## Your objective
Transcribe all records verbatim.

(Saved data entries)
Simulation summary

compound  functional  remark  result
amorphous Si24.9Al10.2O65  r²SCAN  a learned potential made the glass  low-frequency dielectric constant 4.61
amorphous Si37.9O34.8N27.3  r²SCAN  a learned potential made the glass  low-frequency dielectric constant 6.13
amorphous germanium-antimony-phosphorus-sulfur (50 at.% Ge, 8 at.% Sb, 11 at.% P and 31 at.% S)  r2SCAN with HSE06's shift  a learned potential made the glass; this method failed a lab check: Tauc gap, between like materials  calculated Eg (Tauc) 0.370 eV
amorphous Zr34O62N4  r2SCAN+rVV10  a learned potential made the glass  ρ 5.545 g/cm³; elastic modulus (E) 143 GPa; average coordination number of the cations 6.55; average bond distance 2.146 Å; energy of formation ΔEf -3.52 eV atom⁻¹
amorphous Zr17.2Ti11Bi6.2O65.6  r2SCAN with HSE06's shift  a learned potential made the glass  calculated Eg (Tauc) 3.94 eV; refractive index (633 nm) 2.318
amorphous germanium-antimony-tellurium-selenium (20 at.% Ge, 5 at.% Sb, 29 at.% Te and 46 at.% Se)  r2SCAN+rVV10  a learned potential made the glass  ρ 4.772 g/cm³; elastic modulus (E) 16.5 GPa; average coordination number 2.50; average bond distance 2.517 Å; energy of formation ΔEf -0.0994 eV atom⁻¹
amorphous Si79Al13Y8 oxynitride with 35% N  r2SCAN+rVV10  a learned potential made the glass  ρ 2.857 g/cm³; elastic modulus (E) 115 GPa; average coordination number of the cations 4.19; average bond distance 1.780 Å; energy of formation ΔEf -2.31 eV atom⁻¹
amorphous Zn33.6In13.1O53.3  r2SCAN with HSE06's shift  a learned potential made the glass  refractive index (633 nm) 2.167
amorphous BCN:H (48 at.% B, 8 at.% C, 39 at.% N and 5 at.% H, density 3.013 g/cm³)  r2SCAN with HSE06's shift  a learned potential made the glass; this method failed a lab check: refractive index  refractive index (633 nm) 2.508
amorphous Si18.2Al10.5Y7.6O63.6  r²SCAN  a learned potential made the glass  low-frequency dielectric constant 8.07
amorphous AsSbSe3  r2SCAN with HSE06's shift  a learned potential made the glass; this method failed a lab check: Tauc gap, between like materials  calculated Eg (Tauc) 1.49 eV
amorphous La26.4Zr11.3O62.3  r2SCAN+rVV10  a learned potential made the glass  ρ 6.004 g/cm³; elastic modulus (E) 86.9 GPa; average coordination number of the cations 6.52; average bond distance 2.377 Å; energy of formation ΔEf -3.70 eV atom⁻¹
amorphous Ca7Zr2Y  r²SCAN  a learned potential made the glass  ρ 2.394 g/cm³; average coordination number 12.3; average bond distance 3.762 Å; energy of formation ΔEf 0.162 eV atom⁻¹
amorphous Hf62La38 oxynitride with 50% N  r2SCAN+rVV10  a learned potential made the glass  ρ 8.333 g/cm³; elastic modulus (E) 115 GPa; average coordination number of the cations 5.82; average bond distance 2.282 Å; energy of formation ΔEf -2.68 eV atom⁻¹
amorphous Pb20.3Bi11.4W4.1Te4.9O59.3  r2SCAN+rVV10  a learned potential made the glass  ρ 7.819 g/cm³; elastic modulus (E) 30.5 GPa; average coordination number of the cations 4.66; average bond distance 2.259 Å; energy of formation ΔEf -1.43 eV atom⁻¹
amorphous Si52Y38Ca10 oxide  r2SCAN with HSE06's shift  a learned potential made the glass  calculated Eg (Tauc) 6.32 eV; refractive index (633 nm) 1.730
amorphous Si26.1Mg15.3O40.4N18.1  r2SCAN+rVV10  a learned potential made the glass  ρ 2.803 g/cm³; elastic modulus (E) 130 GPa; average coordination number of the cations 4.25; average bond distance 1.829 Å; energy of formation ΔEf -2.36 eV atom⁻¹
amorphous Ge20Sb5Se50Te25  r2SCAN with HSE06's shift  a learned potential made the glass  refractive index (1550 nm) 2.980
amorphous cobalt-copper-iron-boron (55 at.% Co, 7 at.% Cu, 7 at.% Fe and 31 at.% B)  r²SCAN  a learned potential made the glass  ρ 7.923 g/cm³; average coordination number 11.8; average bond distance 2.350 Å; energy of formation ΔEf 0.00668 eV atom⁻¹
amorphous Zr17.5Ti9.7Nb5.2O67.5  r2SCAN+rVV10  a learned potential made the glass  ρ 4.899 g/cm³; elastic modulus (E) 115 GPa; average coordination number of the cations 6.12; average bond distance 2.054 Å; energy of formation ΔEf -3.40 eV atom⁻¹
amorphous Si28.6Al11.7O29.9N29.9  r2SCAN+rVV10  a learned potential made the glass  ρ 2.869 g/cm³; elastic modulus (E) 174 GPa; average coordination number of the cations 4.07; average bond distance 1.740 Å; energy of formation ΔEf -2.00 eV atom⁻¹
amorphous tin-germanium-antimony-sulfur (6 at.% Sn, 50 at.% Ge, 13 at.% Sb and 31 at.% S)  r2SCAN+rVV10  a learned potential made the glass  ρ 4.633 g/cm³; elastic modulus (E) 46.1 GPa; average coordination number 3.27; average bond distance 2.502 Å; energy of formation ΔEf -0.0548 eV atom⁻¹
amorphous W4MoTiB4  r²SCAN  a learned potential made the glass  ρ 12.61 g/cm³; average coordination number 11.2; average bond distance 2.576 Å; energy of formation ΔEf -0.0962 eV atom⁻¹
amorphous Y36Si35Al29 oxynitride with 20% N  a learned potential  -  ρ 3.770 g/cm³; total atom concentration 78.00 atoms/nm³; average coordination number of the cations 5.004
amorphous iron-nickel-phosphorus (46 at.% Fe, 30 at.% Ni and 24 at.% P)  r²SCAN  a learned potential made the glass  ρ 7.333 g/cm³; average coordination number 11.8; average bond distance 2.518 Å; energy of formation ΔEf -0.202 eV atom⁻¹
amorphous silver-germanium-antimony-selenium (7 at.% Ag, 7 at.% Ge, 25 at.% Sb and 61 at.% Se)  r2SCAN+rVV10  a learned potential made the glass  ρ 5.199 g/cm³; elastic modulus (E) 19.1 GPa; average coordination number 2.86; average bond distance 2.606 Å; energy of formation ΔEf -0.160 eV atom⁻¹
amorphous silicon-selenium (37 at.% Si and 63 at.% Se)  r²SCAN  a learned potential made the glass  low-frequency dielectric constant 6.50
amorphous germanium-silicon-tellurium-selenium (12 at.% Ge, 21 at.% Si, 38 at.% Te and 29 at.% Se)  r2SCAN+rVV10  a learned potential made the glass  ρ 4.262 g/cm³; elastic modulus (E) 15.6 GPa; average coordination number 2.66; average bond distance 2.468 Å; energy of formation ΔEf -0.144 eV atom⁻¹
amorphous La22.2Pb22.2O55.6  r²SCAN  a learned potential made the glass  low-frequency dielectric constant 20.2
amorphous Si21.8Mg10.2B5.6O62.3  r²SCAN  a learned potential made the glass  low-frequency dielectric constant 5.11
amorphous Si59Mg35Y6 oxynitride with 30% N  r2SCAN+rVV10  a learned potential made the glass  ρ 2.998 g/cm³; elastic modulus (E) 124 GPa; average coordination number of the cations 4.43; average bond distance 1.881 Å; energy of formation ΔEf -2.43 eV atom⁻¹
amorphous Si18.8B8.3Zn6.8Al3.8O62.4  r2SCAN with HSE06's shift  a learned potential made the glass  calculated Eg (Tauc) 5.40 eV; refractive index (633 nm) 1.511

## Output of the task
Simulation summary

compound  functional  remark  result
amorphous Si24.9Al10.2O65  r²SCAN  a learned potential made the glass  low-frequency dielectric constant 4.61
amorphous Si37.9O34.8N27.3  r²SCAN  a learned potential made the glass  low-frequency dielectric constant 6.13
amorphous germanium-antimony-phosphorus-sulfur (50 at.% Ge, 8 at.% Sb, 11 at.% P and 31 at.% S)  r2SCAN with HSE06's shift  a learned potential made the glass; this method failed a lab check: Tauc gap, between like materials  calculated Eg (Tauc) 0.370 eV
amorphous Zr34O62N4  r2SCAN+rVV10  a learned potential made the glass  ρ 5.545 g/cm³; elastic modulus (E) 143 GPa; average coordination number of the cations 6.55; average bond distance 2.146 Å; energy of formation ΔEf -3.52 eV atom⁻¹
amorphous Zr17.2Ti11Bi6.2O65.6  r2SCAN with HSE06's shift  a learned potential made the glass  calculated Eg (Tauc) 3.94 eV; refractive index (633 nm) 2.318
amorphous germanium-antimony-tellurium-selenium (20 at.% Ge, 5 at.% Sb, 29 at.% Te and 46 at.% Se)  r2SCAN+rVV10  a learned potential made the glass  ρ 4.772 g/cm³; elastic modulus (E) 16.5 GPa; average coordination number 2.50; average bond distance 2.517 Å; energy of formation ΔEf -0.0994 eV atom⁻¹
amorphous Si79Al13Y8 oxynitride with 35% N  r2SCAN+rVV10  a learned potential made the glass  ρ 2.857 g/cm³; elastic modulus (E) 115 GPa; average coordination number of the cations 4.19; average bond distance 1.780 Å; energy of formation ΔEf -2.31 eV atom⁻¹
amorphous Zn33.6In13.1O53.3  r2SCAN with HSE06's shift  a learned potential made the glass  refractive index (633 nm) 2.167
amorphous BCN:H (48 at.% B, 8 at.% C, 39 at.% N and 5 at.% H, density 3.013 g/cm³)  r2SCAN with HSE06's shift  a learned potential made the glass; this method failed a lab check: refractive index  refractive index (633 nm) 2.508
amorphous Si18.2Al10.5Y7.6O63.6  r²SCAN  a learned potential made the glass  low-frequency dielectric constant 8.07
amorphous AsSbSe3  r2SCAN with HSE06's shift  a learned potential made the glass; this method failed a lab check: Tauc gap, between like materials  calculated Eg (Tauc) 1.49 eV
amorphous La26.4Zr11.3O62.3  r2SCAN+rVV10  a learned potential made the glass  ρ 6.004 g/cm³; elastic modulus (E) 86.9 GPa; average coordination number of the cations 6.52; average bond distance 2.377 Å; energy of formation ΔEf -3.70 eV atom⁻¹
amorphous Ca7Zr2Y  r²SCAN  a learned potential made the glass  ρ 2.394 g/cm³; average coordination number 12.3; average bond distance 3.762 Å; energy of formation ΔEf 0.162 eV atom⁻¹
amorphous Hf62La38 oxynitride with 50% N  r2SCAN+rVV10  a learned potential made the glass  ρ 8.333 g/cm³; elastic modulus (E) 115 GPa; average coordination number of the cations 5.82; average bond distance 2.282 Å; energy of formation ΔEf -2.68 eV atom⁻¹
amorphous Pb20.3Bi11.4W4.1Te4.9O59.3  r2SCAN+rVV10  a learned potential made the glass  ρ 7.819 g/cm³; elastic modulus (E) 30.5 GPa; average coordination number of the cations 4.66; average bond distance 2.259 Å; energy of formation ΔEf -1.43 eV atom⁻¹
amorphous Si52Y38Ca10 oxide  r2SCAN with HSE06's shift  a learned potential made the glass  calculated Eg (Tauc) 6.32 eV; refractive index (633 nm) 1.730
amorphous Si26.1Mg15.3O40.4N18.1  r2SCAN+rVV10  a learned potential made the glass  ρ 2.803 g/cm³; elastic modulus (E) 130 GPa; average coordination number of the cations 4.25; average bond distance 1.829 Å; energy of formation ΔEf -2.36 eV atom⁻¹
amorphous Ge20Sb5Se50Te25  r2SCAN with HSE06's shift  a learned potential made the glass  refractive index (1550 nm) 2.980
amorphous cobalt-copper-iron-boron (55 at.% Co, 7 at.% Cu, 7 at.% Fe and 31 at.% B)  r²SCAN  a learned potential made the glass  ρ 7.923 g/cm³; average coordination number 11.8; average bond distance 2.350 Å; energy of formation ΔEf 0.00668 eV atom⁻¹
amorphous Zr17.5Ti9.7Nb5.2O67.5  r2SCAN+rVV10  a learned potential made the glass  ρ 4.899 g/cm³; elastic modulus (E) 115 GPa; average coordination number of the cations 6.12; average bond distance 2.054 Å; energy of formation ΔEf -3.40 eV atom⁻¹
amorphous Si28.6Al11.7O29.9N29.9  r2SCAN+rVV10  a learned potential made the glass  ρ 2.869 g/cm³; elastic modulus (E) 174 GPa; average coordination number of the cations 4.07; average bond distance 1.740 Å; energy of formation ΔEf -2.00 eV atom⁻¹
amorphous tin-germanium-antimony-sulfur (6 at.% Sn, 50 at.% Ge, 13 at.% Sb and 31 at.% S)  r2SCAN+rVV10  a learned potential made the glass  ρ 4.633 g/cm³; elastic modulus (E) 46.1 GPa; average coordination number 3.27; average bond distance 2.502 Å; energy of formation ΔEf -0.0548 eV atom⁻¹
amorphous W4MoTiB4  r²SCAN  a learned potential made the glass  ρ 12.61 g/cm³; average coordination number 11.2; average bond distance 2.576 Å; energy of formation ΔEf -0.0962 eV atom⁻¹
amorphous Y36Si35Al29 oxynitride with 20% N  a learned potential  -  ρ 3.770 g/cm³; total atom concentration 78.00 atoms/nm³; average coordination number of the cations 5.004
amorphous iron-nickel-phosphorus (46 at.% Fe, 30 at.% Ni and 24 at.% P)  r²SCAN  a learned potential made the glass  ρ 7.333 g/cm³; average coordination number 11.8; average bond distance 2.518 Å; energy of formation ΔEf -0.202 eV atom⁻¹
amorphous silver-germanium-antimony-selenium (7 at.% Ag, 7 at.% Ge, 25 at.% Sb and 61 at.% Se)  r2SCAN+rVV10  a learned potential made the glass  ρ 5.199 g/cm³; elastic modulus (E) 19.1 GPa; average coordination number 2.86; average bond distance 2.606 Å; energy of formation ΔEf -0.160 eV atom⁻¹
amorphous silicon-selenium (37 at.% Si and 63 at.% Se)  r²SCAN  a learned potential made the glass  low-frequency dielectric constant 6.50
amorphous germanium-silicon-tellurium-selenium (12 at.% Ge, 21 at.% Si, 38 at.% Te and 29 at.% Se)  r2SCAN+rVV10  a learned potential made the glass  ρ 4.262 g/cm³; elastic modulus (E) 15.6 GPa; average coordination number 2.66; average bond distance 2.468 Å; energy of formation ΔEf -0.144 eV atom⁻¹
amorphous La22.2Pb22.2O55.6  r²SCAN  a learned potential made the glass  low-frequency dielectric constant 20.2
amorphous Si21.8Mg10.2B5.6O62.3  r²SCAN  a learned potential made the glass  low-frequency dielectric constant 5.11
amorphous Si59Mg35Y6 oxynitride with 30% N  r2SCAN+rVV10  a learned potential made the glass  ρ 2.998 g/cm³; elastic modulus (E) 124 GPa; average coordination number of the cations 4.43; average bond distance 1.881 Å; energy of formation ΔEf -2.43 eV atom⁻¹
amorphous Si18.8B8.3Zn6.8Al3.8O62.4  r2SCAN with HSE06's shift  a learned potential made the glass  calculated Eg (Tauc) 5.40 eV; refractive index (633 nm) 1.511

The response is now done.